What the exercise asks — Reproduce, from the lines below, exactly the stretch that begins at the line containing "Rb3GaO3 (C2/m); r2SCAN;" and ends at the line containing "Hf2FeGe2 (C2/m); r2SCAN;", both included.

--------

Zr4RhPd (Cmmm); r2SCAN; average Bader volume of Zr 17.2 Å³; average Bader volume of Rh 24.1 Å³; average Bader volume of Pd 22.6 Å³
Y3Ni2AuIn3 (P-62m); r2SCAN; average Bader volume of Y 16.1 Å³; average Bader volume of Ni 22.2 Å³; average Bader volume of Au 25.3 Å³; average Bader volume of In 23.9 Å³
NbV6W5 (Immm); r2SCAN; average Bader volume of Nb 15.7 Å³; average Bader volume of V 10.5 Å³; average Bader volume of W 19.3 Å³
Y5PtS4 (I4/mmm); r2SCAN; average Bader volume of Y 15.2 Å³; average Bader volume of Pt 33.7 Å³; average Bader volume of S 27.4 Å³
Rb2LiPuBr6 (P2_1/c); r2SCAN+U; average Bader volume of Rb 29.9 Å³; average Bader volume of Li 4.1 Å³; average Bader volume of Pu 21.2 Å³; average Bader volume of Br 42.0 Å³
Cu4TeS3 (Pmn2_1); r2SCAN; average Bader volume of Cu 13.4 Å³; average Bader volume of Te 30.6 Å³; average Bader volume of S 22.3 Å³
C16H6Cl2N4 (P2_1/c); r2SCAN+rVV10; average Bader volume of C 9.1 Å³; average Bader volume of H 6.1 Å³; average Bader volume of N 16.3 Å³; average Bader volume of Cl 29.1 Å³
Rb3GaO3 (C2/m); r2SCAN; average Bader volume of Rb 25.3 Å³; average Bader volume of Ga 9.8 Å³; average Bader volume of O 18.2 Å³
NiPtZn2 (Fm-3m); r2SCAN; average Bader volume of Ni 11.9 Å³; average Bader volume of Pt 19.1 Å³; average Bader volume of Zn 10.5 Å³
CdNpVO6 (C2/c); r2SCAN+U; average Bader volume of Cd 14.8 Å³; average Bader volume of Np 16.8 Å³; average Bader volume of V 7.4 Å³; average Bader volume of O 14.9 Å³
Pd2Te (I4/mmm); r2SCAN; average Bader volume of Pd 16.5 Å³; average Bader volume of Te 20.5 Å³
Mn3Pd2Te8 (C2/m); r2SCAN+rVV10; average Bader volume of Mn 12.6 Å³; average Bader volume of Pd 18.1 Å³; average Bader volume of Te 32.3 Å³
CaPd3P2 (C2/m); r2SCAN; average Bader volume of Ca 12.9 Å³; average Bader volume of Pd 17.3 Å³; average Bader volume of P 17.3 Å³
Hf2FeGe2 (C2/m); r2SCAN; average Bader volume of Hf 15.2 Å³; average Bader volume of Fe 13.5 Å³; average Bader volume of Ge 19.8 Å³
Ca4AlSn3 (Pmm2); r2SCAN; average Bader volume of Ca 16.3 Å³; average Bader volume of Al 36.6 Å³; average Bader volume of Sn 45.8 Å³
Ba2MgPt2 (Ibam); r2SCAN; average Bader volume of Ba 29.1 Å³; average Bader volume of Mg 7.7 Å³; average Bader volume of Pt 42.0 Å³
TaNbIr2Sn2 (Pm); r2SCAN; average Bader volume of Ta 15.4 Å³; average Bader volume of Nb 15.1 Å³; average Bader volume of Ir 24.6 Å³; average Bader volume of Sn 19.7 Å³
RbSiAsS4 (P2_1/m); r2SCAN+rVV10; average Bader volume of Rb 28.2 Å³; average Bader volume of Si 5.6 Å³; average Bader volume of As 18.7 Å³; average Bader volume of S 31.7 Å³
Na2MgHf2Te6 (C2/m); r2SCAN+rVV10; average Bader volume of Na 10.0 Å³; average Bader volume of Mg 6.7 Å³; average Bader volume of Hf 14.9 Å³; average Bader volume of Te 45.9 Å³
Ba2CoRhO6 (I4/mmm); r2SCAN+U; average Bader volume of Ba 20.4 Å³; average Bader volume of Co 7.9 Å³; average Bader volume of Rh 10.0 Å³; average Bader volume of O 11.6 Å³
Rb4K3LiBr8 (R-3m); r2SCAN+rVV10; average Bader volume of Rb 29.2 Å³; average Bader volume of K 21.6 Å³; average Bader volume of Li 5.0 Å³; average Bader volume of Br 47.4 Å³
BaTeO3 (Pnma); r2SCAN; average Bader volume of Ba 25.7 Å³; average Bader volume of Te 20.9 Å³; average Bader volume of O 17.7 Å³
Zr2FeCo (P4/mmm); r2SCAN; average Bader volume of Zr 14.4 Å³; average Bader volume of Fe 18.2 Å³; average Bader volume of Co 18.6 Å³
Ag2Au3Zn7 (P2/m); r2SCAN; average Bader volume of Ag 17.6 Å³; average Bader volume of Au 20.6 Å³; average Bader volume of Zn 13.8 Å³
Li4CrNbO6 (C2); r2SCAN+U; average Bader volume of Li 2.9 Å³; average Bader volume of Cr 7.5 Å³; average Bader volume of Nb 8.7 Å³; average Bader volume of O 13.4 Å³
MnNiCuZn (F-43m); r2SCAN; average Bader volume of Mn 11.2 Å³; average Bader volume of Ni 13.3 Å³; average Bader volume of Cu 12.8 Å³; average Bader volume of Zn 12.0 Å³
CsTl2BiF6 (P2_1/c); r2SCAN; average Bader volume of Cs 37.1 Å³; average Bader volume of Tl 31.7 Å³; average Bader volume of Bi 17.8 Å³; average Bader volume of F 17.7 Å³
Y4PdZn2Al (R-3m); r2SCAN; average Bader volume of Y 17.0 Å³; average Bader volume of Pd 31.1 Å³; average Bader volume of Zn 25.7 Å³; average Bader volume of Al 29.6 Å³
ScRu2Bi (Fm-3m); r2SCAN; average Bader volume of Sc 9.9 Å³; average Bader volume of Ru 19.1 Å³; average Bader volume of Bi 19.5 Å³
HfTiV2Ge2 (I4mm); r2SCAN; average Bader volume of Hf 14.9 Å³; average Bader volume of Ti 11.6 Å³; average Bader volume of V 12.5 Å³; average Bader volume of Ge 21.9 Å³
Eu3Rh4Al12 (P6_3/mmc); r2SCAN; average Bader volume of Eu 18.9 Å³; average Bader volume of Rh 33.1 Å³; average Bader volume of Al 11.4 Å³
Pd11In5 (P2/m); r2SCAN; average Bader volume of Pd 16.9 Å³; average Bader volume of In 15.1 Å³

DFT results

r²SCAN predicts that Hf6C2ON3 (C2/m) has a n(N 2p) per atom summed over filled states of 4.1 and an occupied N 2p band center relative to the Fermi level of -5.70 eV. r²SCAN predicts that Mn4Co5Ga (P4/mmm) has a slope of ln(magnetic moment) vs. ln(volume) of 0.43 and a bulk modulus of 190 GPa. r²SCAN predicts that Ba2SrIr3O12 (Cm) has a largest sphere-integrated spin magnetisation of 0.47 μB. HSE gives ScNbRh2Bi2 (Pmn21) a computed minimum direct band gap of 1.16 eV, a computed band gap in the presence of spin-orbit coupling of 0.86 eV and a computed direct band gap with SOC of 1.15 eV. HSE predicts that LaRhN (P42/mmc) has a computed band gap of 0.00 eV. r²SCAN predicts that Ca5Ag5Zn2 (C2/m) has a shortest Ag–Zn distance of 2.61 Å, a closest Ag–Ag contact distance of 2.88 Å, a shortest Ca–Ag distance of 3.10 Å and a shortest Ca–Zn distance of 3.11 Å. r²SCAN gives CrAsTe (Pca21) an E above hull of 6 meV per atom, a cohesive energy per atom of 3.22 eV atom⁻¹, a volumetric mass density of 6.45 g/cc and a ΔH_f (incl. SOC) of -0.336 eV atom⁻¹. HSE predicts that C7H7N3OS (P-1) has a computed minimum direct band gap of 3.72 eV and a computed band gap in the presence of spin-orbit coupling of 3.72 eV. GW (G0W0@r²SCAN) predicts that YB3O6 (Ibam) has a computed minimum direct band gap of 8.51 eV, a quasiparticle renormalization factor Z at the VBM of 0.81, a quasiparticle residue at the bottom of the conduction band of 0.86, a computed band gap in the presence of spin-orbit coupling of 8.24 eV and a computed direct band gap with SOC of 8.51 eV. r²SCAN predicts that LiIrPt2 (Cmmm) has a n(Ir 5d) per atom summed over filled states of 7.9, an occupied Ir 5d band center relative to the Fermi level of -3.18 eV, a n(Pt 5d) per atom summed over filled states of 9.0 and an occupied Pt 5d band center relative to the Fermi level of -3.56 eV. r²SCAN+U predicts that NbVO4 (C2221) has a niobium electric field gradient (V_zz) of -4.95 ×10²¹ V/m², a Nb quadrupolar asymmetry parameter η_Q of 0.10, an absolute value of eQV_zz/h at the niobium nucleus of 38.3 MHz, a maximum niobium nuclear quadrupole resonance (NQR) frequency of 6.38 MHz, a vanadium electric field gradient (V_zz) of -5.59 ×10²¹ V/m² and a V quadrupolar asymmetry parameter η_Q of 0.52. r²SCAN predicts that Sc8PdAg2 (C2/m) has an elastic tensor component C44 of 44.7 GPa, an elastic tensor component C55 of 21.2 GPa, an elastic tensor component C66 of 42.8 GPa, an elastic tensor component C15 of -5.6 GPa, an elastic tensor component C25 of 0.8 GPa and an elastic tensor component C35 of -2.0 GPa. r²SCAN gives Au2TiAl (P4/mmm) a net magnetization of 0.28 Bohr magnetons per atom. r²SCAN gives SrY2Rh9 (R-3m) a Sr 4d PDOS at E_F (states/eV/Sr atom) of 0.27, an Y 4d PDOS at E_F (states/eV/Y atom) of 0.22 and a Rh 4d PDOS at E_F (states/eV/Rh atom) of 1.11. r²SCAN gives AgZn2 (Cmcm) a bare intraband plasma frequency ħω_p of 8.45 eV, a minimum principal-axis bare plasma energy ħω_p,min of 7.66 eV, a lowest volume plasmon energy E_p of 9.69 eV, a localized surface plasmon resonance quality factor −ε_1/ε_2 at 633 nm of 0.64, a solar absorptance of an opaque sample of 24 % and a luminous transmittance T_lum for a 10 nm thin film of 22 %. r²SCAN gives Zr6SnBi2 (P-62m) (remark: metallic, and in good metals electrons carry most of the heat) a K/G of 2.43, a v_l of 4.45 km/s, a S-wave velocity V_S of 2.30 km/s, a Debye velocity of 2.57 km/s, a Debye temperature of 266 K and a glass limit of κ_lat of 0.61 W/(m·K). r²SCAN predicts that ScAgAl (P-62m) has an ε_2^inter(0.5 eV) of 15, an ε_2^inter(0.75 eV) of 44, an ε_2^inter(1 eV) of 65, an ε_2^inter(1.25 eV) of 34, an ε_2^inter(1.5 eV) of 24 and an ε_2^inter(2 eV) of 22. r²SCAN gives Ga2O3 (R3m) an elastic tensor component C11 of 348 GPa, an elastic tensor component C12 of 233 GPa, an elastic tensor component C13 of 110 GPa, an elastic tensor component C33 of 351 GPa, an elastic tensor component C44 of 95.1 GPa and an elastic tensor component C14 of 18.2 GPa. r²SCAN+rVV10 gives K4ThPu3Se8 (R-3m) a n(K 3p) per atom summed over filled states of 6.0, an occupied K 3p band center relative to the Fermi level of -15.13 eV, a n(Th 6d) per atom summed over filled states of 2.3, a n(Th 5f) per atom summed over filled states of 0.6, an occupied Th 5f band center relative to the Fermi level of -3.09 eV and a n(Pu 6d) per atom summed over filled states of 1.9. r²SCAN gives CaRu3B2 (P6/mmm) a mean local plus induced spin moment per Ru atom of 0.55 μB. r²SCAN gives Sc3InAl2 (P4/mmm) a n(Sc 3d) per atom summed over filled states of 1.9, an occupied Sc 3d band center relative to the Fermi level of -1.56 eV, a n(In 5s) per atom summed over filled states of 1.1, an occupied In 5s band center relative to the Fermi level of -5.96 eV, a n(In 5p) per atom summed over filled states of 2.4 and an occupied In 5p band center relative to the Fermi level of -2.67 eV. r²SCAN+rVV10 predicts that C20H16Cl2N4O8Pt (P-1) has a formation energy of -0.06 eV atom⁻¹. r²SCAN predicts that Cs2RbRuF6 (Fm-3m) has an electron density-of-states effective mass of 6.7 m₀, an effective density of states for electrons at T = 300 K of 4.3e+20 cm^-3, an energy separation to the next conduction band of the same spin of 1.75 eV, an energy offset to the CBM of the other spin channel of 1.61 eV, a hole mass of 31 m₀ and an effective hole mass for density of states calculations of 23 m₀. r²SCAN+rVV10 predicts that KEu2Cd2Sb3 (Pnma) has a mean K Bader volume of 21.6 Å³, a mean Eu Bader volume of 22.4 Å³, a mean Cd Bader volume of 24.0 Å³ and a mean Sb Bader volume of 42.1 Å³. r²SCAN+rVV10 predicts that K2TlGaI4 (P2/m) has a shortest Ga–I distance of 3.36 Å, a shortest K–I distance of 3.44 Å and a shortest Tl–I distance of 3.46 Å. r²SCAN+rVV10 gives YCuSnSe3 (P21/m) a tin electric field gradient (V_zz) of 2.84 ×10²¹ V/m² and a Sn quadrupolar asymmetry parameter η_Q of 0.95. r²SCAN gives PdCuP (F-43m) a n(Pd 4d) per atom summed over filled states of 9.1, an occupied Pd 4d band center relative to the Fermi level of -3.81 eV, a n(Cu 3d) per atom summed over filled states of 9.7, an occupied Cu 3d band center relative to the Fermi level of -3.35 eV, a n(P 3p) per atom summed over filled states of 3.9 and an occupied P 3p band center relative to the Fermi level of -4.84 eV. r²SCAN predicts that ScCo2AlC (Cmcm) has a reflectance (λ = 450 nm) of 46 %, a reflectance (λ = 550 nm) of 51 %, a reflectance (λ = 633 nm) of 50 % and a reflectance (λ = 650 nm) of 51 %. r²SCAN predicts that Sc3Rh4P4 (Immm) has a Sc 3d PDOS at E_F (states/eV/Sc atom) of 0.44, a Rh 4d PDOS at E_F (states/eV/Rh atom) of 0.43 and a P 3p PDOS at E_F (states/eV/P atom) of 0.23. r²SCAN gives TaPdB (Cmcm) a closest B–B contact distance of 1.79 Å, a shortest Pd–B distance of 2.35 Å and a shortest Ta–B distance of 2.41 Å. r²SCAN gives Zr2Ni3Zn9 (C2/c) a zirconium electric field gradient (V_zz) of -1.90 ×10²¹ V/m², a Zr quadrupolar asymmetry parameter η_Q of 0.78, an absolute value of eQV_zz/h at the zirconium nucleus of 8.10 MHz and a maximum zirconium nuclear quadrupole resonance (NQR) frequency of 2.22 MHz. r²SCAN predicts that Y4Ir3Ge (Pmm2) has a K_0 of 105 GPa.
Simulation summary

HSE06 predicts that Ti2W3 (R-3m) (under biaxial strain of +2% in the (0001) plane) has a wavenumber of the lowest-lying optical phonon at the Brillouin zone centre (negative if imaginary) of 144.2 cm-1.
PBEsol predicts that Hf2Ta3VC6 (P-3m1) has a wavenumber of the lowest-lying optical phonon at the Brillouin zone centre (negative if imaginary) of 78.71 cm-1.
PBEsol gives Cu2InAlSe4 (I-4) (+1.5% (001) biaxial strain, out-of-plane dimension fixed) a wavenumber of the lowest-lying optical phonon at the Brillouin zone centre (negative if imaginary) of 60.32 cm-1.
PBEsol predicts that MgYPdAu (F-43m) has a wavenumber of the lowest-lying optical phonon at the Brillouin zone centre (negative if imaginary) of 66.31 cm-1, an EPC constant λ of 0.684 and an electronic MFP λe (T = 300 K) of 4.818 nm.
MACE-MPA-0 (machine-learned potential) gives V3Al (P4/mmm) (-2.4% (100) biaxial strain, out-of-plane dimension fixed) a wavenumber of the lowest-lying optical phonon at the Brillouin zone centre (negative if imaginary) of 155.8 cm-1.
r2SCAN gives Ga5P4Sb (R3m) a wavenumber of the lowest-lying optical phonon at the Brillouin zone centre (negative if imaginary) of 44.23 cm-1.
PBEsol gives Mg2LiInS4 (I-42m) a wavenumber of the lowest-lying optical phonon at the Brillouin zone centre (negative if imaginary) of 99.77 cm-1, an average high-frequency dielectric constant of 4.597, a polarization-averaged long-wavelength refractive index of 2.144 and a signed birefringence (nε − nω) of 0.031.
PBEsol gives Cs2SeI4 (I4/mmm) (+2.4% (001) biaxial strain, out-of-plane dimension fixed) a wavenumber of the lowest-lying optical phonon at the Brillouin zone centre (negative if imaginary) of 17.04 cm-1, an average high-frequency dielectric constant of 3.770 and a polarization-averaged long-wavelength refractive index of 1.942.
HISS gives CeSnO4 (P4/mmm) (-4.5% (001) biaxial strain, out-of-plane dimension fixed) a wavenumber of the lowest-lying optical phonon at the Brillouin zone centre (negative if imaginary) of -292.1 cm-1.
PBEsol gives ZrNbMo4 (P-3m1) a wavenumber of the lowest-lying optical phonon at the Brillouin zone centre (negative if imaginary) of 165.9 cm-1.
PBEsol predicts that YCd2SbO6 (R3) has a wavenumber of the lowest-lying optical phonon at the Brillouin zone centre (negative if imaginary) of 86.57 cm-1, an average high-frequency dielectric constant of 4.667 and a polarization-averaged long-wavelength refractive index of 2.160.
CHGNet 0.3.0+D3(BJ) (machine-learned potential) gives MgBe2SeS2 (Cc) (-1.2% uniaxial strain along [001]) a wavenumber of the lowest-lying optical phonon at the Brillouin zone centre (negative if imaginary) of 67.83 cm-1.
MACE-MPA-0 (machine-learned potential) predicts that Ti4WRu (P4/mmm) has a wavenumber of the lowest-lying optical phonon at the Brillouin zone centre (negative if imaginary) of 78.45 cm-1.
PBEsol predicts that TiS2 (P21/c) has a wavenumber of the lowest-lying optical phonon at the Brillouin zone centre (negative if imaginary) of 84.26 cm-1.
HSE06 gives Pd5ZnSe (P4/mmm) a wavenumber of the lowest-lying optical phonon at the Brillouin zone centre (negative if imaginary) of 80.43 cm-1.
PBEsol predicts that SrCaRh2Zn (Imm2) has a wavenumber of the lowest-lying optical phonon at the Brillouin zone centre (negative if imaginary) of 73.98 cm-1.
r2SCAN predicts that Sc5SbP4 (Immm) (on the lattice of Y5SbP4) has a wavenumber of the lowest-lying optical phonon at the Brillouin zone centre (negative if imaginary) of 39.35 cm-1.
rigid-ion Morse (force field) gives BaSr2ZrSn2O9 (P3m1) a wavenumber of the lowest-lying optical phonon at the Brillouin zone centre (negative if imaginary) of 87.49 cm-1.
HSE06+D3(BJ) predicts that VNO2F6 (Cmmm) has a wavenumber of the lowest-lying optical phonon at the Brillouin zone centre (negative if imaginary) of 26.93 cm-1.
PET-OMAD-S (machine-learned potential) predicts that In2Al2NP3 (Amm2) (in the In2Al2NAs3 lattice) has a wavenumber of the lowest-lying optical phonon at the Brillouin zone centre (negative if imaginary) of 53.86 cm-1.
PBEsol+D3 gives AgSnSb (F-43m) a wavenumber of the lowest-lying optical phonon at the Brillouin zone centre (negative if imaginary) of 84.08 cm-1.
r2SCAN predicts that InGa3AlSb5 (R3m) has a wavenumber of the lowest-lying optical phonon at the Brillouin zone centre (negative if imaginary) of 30.80 cm-1, a Tr(κL)/3 at room temperature of 15.79 W m-1 K-1, a κL perpendicular to c at room temperature of 18.27 W m-1 K-1 and a direction-averaged lattice contribution to the thermal conductivity at room temperature with every element isotopically pure of 16.02 W m-1 K-1.
r2SCAN predicts that Ga3AlB3N7 (R3m) (under 8 GPa pressure) has a wavenumber of the lowest-lying optical phonon at the Brillouin zone centre (negative if imaginary) of 82.60 cm-1, a Tr(κL)/3 at room temperature of 12.14 W m-1 K-1, a κL perpendicular to c at room temperature of 8.984 W m-1 K-1, a c-axis phonon thermal conductivity κph at room temperature of 18.45 W m-1 K-1 and a direction-averaged lattice contribution to the thermal conductivity at room temperature with every element isotopically pure of 12.30 W m-1 K-1.
HSE06 gives Rb4HCl2Br (P2/m) (uniaxially strained by +0.5% along [100]) a wavenumber of the lowest-lying optical phonon at the Brillouin zone centre (negative if imaginary) of 35.95 cm-1.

monoclinic YAg2F6 (space group C2/m, no. 12) | r2SCAN | NV (300 K): 3.4e+20 per cm³ | spacing between the uppermost valence band and the next one of like spin: 0.30 eV | depth of the opposite-spin valence-band top below the VBM: 0.33 eV
tetragonal SrPtSn2Si (space group I4mm, no. 107) | r2SCAN | wavelength of the dip in reflectivity: 660 nm | R_min at the reflectivity dip: 50 %
tetragonal LaRuIrGe2 (space group I-4m2, no. 119) | r2SCAN | partial DOS of La 5d states at EF per eV and La atom: 0.71 | partial DOS of La 4f states at EF per eV and La atom: 0.084 | partial DOS of Ru 4d states at EF per eV and Ru atom: 0.53 | partial DOS of Ir 5d states at EF per eV and Ir atom: 0.30 | partial DOS of Ge 4s states at EF per eV and Ge atom: 0.029 | partial DOS of Ge 4p states at EF per eV and Ge atom: 0.21
Ti4Cr2In5 (space group P2/m) | r2SCAN | free-carrier plasma frequency: 2.33 eV | vF,rms: 2.94 ×10⁵ m/s | resistivity–mean free path product (ρλ): 29.4 ×10⁻¹⁶ Ω m² | minimum plasma frequency: 1.20 eV | largest intraband plasma frequency: 3.53 eV | ρ0λ along the best axis: 14.4 ×10⁻¹⁶ Ω m²
orthorhombic Fe5CoGa2 (space group Pbam, no. 55) | r2SCAN | Ga quadrupolar coupling constant CQ (absolute value): 2.16 MHz | highest zero-field quadrupole resonance frequency of the Ga nuclei: 1.08 MHz
rhombohedral Sr2Au6Zn3 (space group R-3c, no. 167) | r2SCAN | volume: 20.5 Å³/atom
orthorhombic Pd3Au5 (space group Cmmm, no. 65) | r2SCAN (remark: metallic, and in good metals electrons carry most of the heat) | K/μ: 4.99 | speed of longitudinal sound waves: 3.57 km/s | transverse acoustic velocity: 1.42 km/s | average sound velocity: 1.61 km/s | Debye temperature θD: 188 K | theoretical minimum κL: 0.55 W/m·K
MoCl4 (space group P-31m) | r2SCAN+U+rVV10 | distance between the nearest molybdenum and chlorine atoms: 2.26 Å
tetragonal V2Fe2Co2GeSi (space group P-4m2, no. 115) | r2SCAN | partial DOS of V 3d states at EF per eV and V atom: 0.54 | partial DOS of Fe 3d states at EF per eV and Fe atom: 0.30 | partial DOS of Co 3d states at EF per eV and Co atom: 0.21 | partial DOS of Ge 4s states at EF per eV and Ge atom: 0.003 | partial DOS of Ge 4p states at EF per eV and Ge atom: 0.064 | partial DOS of Si 3p states at EF per eV and Si atom: 0.080
triclinic C12H11BrO4 (space group P-1, no. 2) | r2SCAN+rVV10 shifted to the HSE06 gap | refractive index n (λ → ∞): 1.89 | electronic dielectric constant: 3.57 | RI at 589 nm: 2.04 | optical birefringence (λ → ∞): 0.614 | birefringence Δn at 589 nm: 0.903 | optical absorption edge at 1 μm⁻¹ (direct transitions only): 2.77 eV
tetragonal CrPd15Cu4 (space group P4/mmm, no. 123) | r2SCAN | distance between the nearest palladium and copper atoms: 2.71 Å | nearest-neighbour spacing d(Pd–Pd): 2.71 Å | distance between the nearest chromium and palladium atoms: 2.72 Å
rhombohedral AcHI (space group R-3m, no. 166) | r2SCAN+rVV10 | R(450 nm): 10 % | R(550 nm): 40 % | R(633 nm): 40 % | R(650 nm): 37 %
orthorhombic Ca2MnAs2 (space group Cmc21, no. 36) | r2SCAN | electron effective mass me* along the a direction: 0.29 m₀ | b-axis electron effective mass: 1.1 m₀ | me* along c: 1.1 m₀
orthorhombic HfCu6Zn5 (space group Cmmm, no. 65) | r2SCAN | partial DOS of Hf 5d states at EF per eV and Hf atom: 0.89 | partial DOS of Cu 3d states at EF per eV and Cu atom: 0.065 | partial DOS of Zn 3d states at EF per eV and Zn atom: 0.007
Sr5Rh3 (space group P63/mcm) | r2SCAN | volume: 28.7 Å³/atom
monoclinic Rb2Ag2SiS4 (space group C2/c, no. 15) | r2SCAN+rVV10 | average Bader volume of Rb: 27.3 Å^3 | average Bader volume of Ag: 22.9 Å^3 | average Bader volume of Si: 5.8 Å^3 | average Bader volume of S: 30.4 Å^3
monoclinic RbTlO (space group C2/m, no. 12) | r2SCAN+rVV10 | conduction-band effective mass: 0.41 m₀
monoclinic K2Tl2OsO6 (space group C2/m, no. 12) | r2SCAN | Bader partial charge averaged over K sites: 0.86 e | Bader partial charge averaged over Tl sites: 0.82 e | Bader partial charge averaged over Os sites: 2.86 e | Bader partial charge averaged over O sites: -1.03 e
LaZrNi4Ga2 (space group P-6m2) | r2SCAN | distance between the nearest nickel and gallium atoms: 2.45 Å | distance between the nearest zirconium and nickel atoms: 2.55 Å | distance between the nearest lanthanum and nickel atoms: 3.00 Å
TiPdZn (space group I4mm) | r2SCAN | Pd quadrupolar coupling constant CQ (absolute value): 8.76 MHz | highest zero-field quadrupole resonance frequency of the Pd nuclei: 2.63 MHz | EFG Vzz (Zn): -1.21 ×10²¹ V/m² | asymmetry parameter η of the Zn EFG tensor: 0.00 | Zn quadrupolar coupling constant CQ (absolute value): 3.56 MHz | highest zero-field quadrupole resonance frequency of the Zn nuclei: 1.07 MHz
tetragonal La2MnIr3Sb4 (space group P-4m2, no. 115) | r2SCAN | μ0M: 0.21 T | spin polarization ratio at the Fermi level: -3 %
Cs2VOF4·H2O (space group C2/c) | r2SCAN+U | Bader partial charge averaged over Cs sites: 0.92 e | Bader partial charge averaged over V sites: 2.24 e | Bader partial charge averaged over O sites: -1.12 e | Bader partial charge averaged over H sites: 0.64 e | Bader partial charge averaged over F sites: -0.78 e
monoclinic CuFeAlO4 (space group P21, no. 4) | r2SCAN+U | bulk modulus B0: 200 GPa
rhombohedral Ag2SnGeBr6 (space group R3, no. 146) | r2SCAN+rVV10 | volume: 30.3 Å³/atom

--------

Solution to the exercise —
Rb3GaO3 (C2/m); r2SCAN; average Bader volume of Rb 25.3 Å³; average Bader volume of Ga 9.8 Å³; average Bader volume of O 18.2 Å³
NiPtZn2 (Fm-3m); r2SCAN; average Bader volume of Ni 11.9 Å³; average Bader volume of Pt 19.1 Å³; average Bader volume of Zn 10.5 Å³
CdNpVO6 (C2/c); r2SCAN+U; average Bader volume of Cd 14.8 Å³; average Bader volume of Np 16.8 Å³; average Bader volume of V 7.4 Å³; average Bader volume of O 14.9 Å³
Pd2Te (I4/mmm); r2SCAN; average Bader volume of Pd 16.5 Å³; average Bader volume of Te 20.5 Å³
Mn3Pd2Te8 (C2/m); r2SCAN+rVV10; average Bader volume of Mn 12.6 Å³; average Bader volume of Pd 18.1 Å³; average Bader volume of Te 32.3 Å³
CaPd3P2 (C2/m); r2SCAN; average Bader volume of Ca 12.9 Å³; average Bader volume of Pd 17.3 Å³; average Bader volume of P 17.3 Å³
Hf2FeGe2 (C2/m); r2SCAN; average Bader volume of Hf 15.2 Å³; average Bader volume of Fe 13.5 Å³; average Bader volume of Ge 19.8 Å³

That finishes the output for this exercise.